* [Goal of the exercise] In the records below, the lines from the one with "Sr2Ag2AsPb [#187], (11-20)" through the last are to be printed exactly, and nothing else.

* [Source data]
TiGeSi [F222], (110) surface, 6.4 Å film by PBE → N(E) within ~0.2 eV of EF 0.511 states/eV per atom
ordered TaAs0.5P0.5 [#44], (100) face, 8.4 Å slab by r2SCAN → N(E) within ~0.2 eV of EF 0.492 states/eV per atom
RuPt4 [Immm], (001) surface, 6.9 Å film by PBEsol → N(E) within ~0.2 eV of EF 1.098 states/eV per atom
MgHg2, (001) surface slab, ca. 14 Å thick, in the ordered crystal's own setting, outermost Hg sites occupied by Pb by vdW-DF-C09 → N(E) within ~0.2 eV of EF 0.319 states/eV per atom
YGe3 [#63] by r2SCAN+SOC → N(E) within ~0.2 eV of EF 0.294 states/eV per atom
bcc Au, (111) face, 7.5 Å slab by PBE → N(E) within ~0.2 eV of EF 0.307 states/eV per atom
NiCuAl2 [#123] by PBEsol → N(E) within ~0.2 eV of EF 0.223 states/eV per atom, avg. Fermi velocity vF 9.280 10⁵ m/s
WPb2 [#180], (0001) face, 10.2 Å slab by optB86b-vdW → N(E) within ~0.2 eV of EF 0.954 states/eV per atom
HfTaSe4 [C2/m], sheet, 1 layer by PBE (remark: doubtful) → N(E) within ~0.2 eV of EF 0.378 states/eV per atom
BaScGeSi [Amm2] by PBE → N(E) within ~0.2 eV of EF 0.778 states/eV per atom, avg. Fermi velocity vF 2.707 10⁵ m/s
TiNbN2 [P3m1], (11-20) surface, 4.8 Å film by PBEsol (remark: doubtful) → N(E) within ~0.2 eV of EF 0.296 states/eV per atom
VNbO4 [#109], (110) face, 9.4 Å slab by PBEsol → N(E) within ~0.2 eV of EF 0.421 states/eV per atom, spin polarization near EF 89.60 %, maximum site-projected spin moment 1.386 μ_B
Ta3Cu [#221], (111) face, 4.6 Å slab by r2SCAN → N(E) within ~0.2 eV of EF 1.300 states/eV per atom
BaCu [#194] by PBE → N(E) within ~0.2 eV of EF 0.659 states/eV per atom
HfCuGe [I4/mmm], (001) surface, 13.3 Å film by revPBE → N(E) within ~0.2 eV of EF 0.418 states/eV per atom
SrPd2As2 [#129], (100) face, 9.0 Å slab by PBE → N(E) within ~0.2 eV of EF 0.545 states/eV per atom
LaRu2P2 [#139], (101) face, 7.5 Å slab by PBEsol → N(E) within ~0.2 eV of EF 0.763 states/eV per atom
HfTaB2 [#123] by PBEsol → N(E) within ~0.2 eV of EF 0.311 states/eV per atom, avg. Fermi velocity vF 7.799 10⁵ m/s
Ti3Sn [#63], (001) face, 4.7 Å slab by PBEsol → N(E) within ~0.2 eV of EF 1.926 states/eV per atom
SrPb [#63], (010) face, 18.3 Å slab by PBE → N(E) within ~0.2 eV of EF 0.417 states/eV per atom
Sn2PbSi [#160], (11-20) face, 6.7 Å slab by r2SCAN → N(E) within ~0.2 eV of EF 0.517 states/eV per atom
Sr2Ag2AsPb [#187], (11-20) face, 9.4 Å slab by PBE+D3(BJ) → N(E) within ~0.2 eV of EF 0.699 states/eV per atom
Ti [#191], (11-20) face, 9.1 Å slab by LDA → N(E) within ~0.2 eV of EF 1.609 states/eV per atom
fluorite-type PtAl2 [Fm-3m], (110) surface, 10.4 Å film by PBE → N(E) within ~0.2 eV of EF 0.458 states/eV per atom
Ti3Cu2Al [#59], (010) face, 12.5 Å slab by r2SCAN → N(E) within ~0.2 eV of EF 0.716 states/eV per atom
MgZrRuIn [#99] by optB88-vdW → N(E) within ~0.2 eV of EF 0.523 states/eV per atom, avg. Fermi velocity vF 4.141 10⁵ m/s
TaC [#216], (110) face, 17.0 Å slab by LDA → N(E) within ~0.2 eV of EF 0.388 states/eV per atom
AuLiGa [#216], (110) face, 14.9 Å slab by RPBE+D3 → N(E) within ~0.2 eV of EF 0.425 states/eV per atom
LuIn3 [Pm-3m] by r2SCAN → N(E) within ~0.2 eV of EF 0.413 states/eV per atom
TiNbGe4 [#38] by r2SCAN → N(E) within ~0.2 eV of EF 0.525 states/eV per atom
W2Mo [I4/mmm], (001) surface, 18.9 Å film by optB88-vdW → N(E) within ~0.2 eV of EF 0.822 states/eV per atom
LiNiCdIn [#216], (110) face, 6.8 Å slab by PBE → N(E) within ~0.2 eV of EF 0.499 states/eV per atom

* [Written answer]
Sr2Ag2AsPb [#187], (11-20) face, 9.4 Å slab by PBE+D3(BJ) → N(E) within ~0.2 eV of EF 0.699 states/eV per atom
Ti [#191], (11-20) face, 9.1 Å slab by LDA → N(E) within ~0.2 eV of EF 1.609 states/eV per atom
fluorite-type PtAl2 [Fm-3m], (110) surface, 10.4 Å film by PBE → N(E) within ~0.2 eV of EF 0.458 states/eV per atom
Ti3Cu2Al [#59], (010) face, 12.5 Å slab by r2SCAN → N(E) within ~0.2 eV of EF 0.716 states/eV per atom
MgZrRuIn [#99] by optB88-vdW → N(E) within ~0.2 eV of EF 0.523 states/eV per atom, avg. Fermi velocity vF 4.141 10⁵ m/s
TaC [#216], (110) face, 17.0 Å slab by LDA → N(E) within ~0.2 eV of EF 0.388 states/eV per atom
AuLiGa [#216], (110) face, 14.9 Å slab by RPBE+D3 → N(E) within ~0.2 eV of EF 0.425 states/eV per atom
LuIn3 [Pm-3m] by r2SCAN → N(E) within ~0.2 eV of EF 0.413 states/eV per atom
TiNbGe4 [#38] by r2SCAN → N(E) within ~0.2 eV of EF 0.525 states/eV per atom
W2Mo [I4/mmm], (001) surface, 18.9 Å film by optB88-vdW → N(E) within ~0.2 eV of EF 0.822 states/eV per atom
LiNiCdIn [#216], (110) face, 6.8 Å slab by PBE → N(E) within ~0.2 eV of EF 0.499 states/eV per atom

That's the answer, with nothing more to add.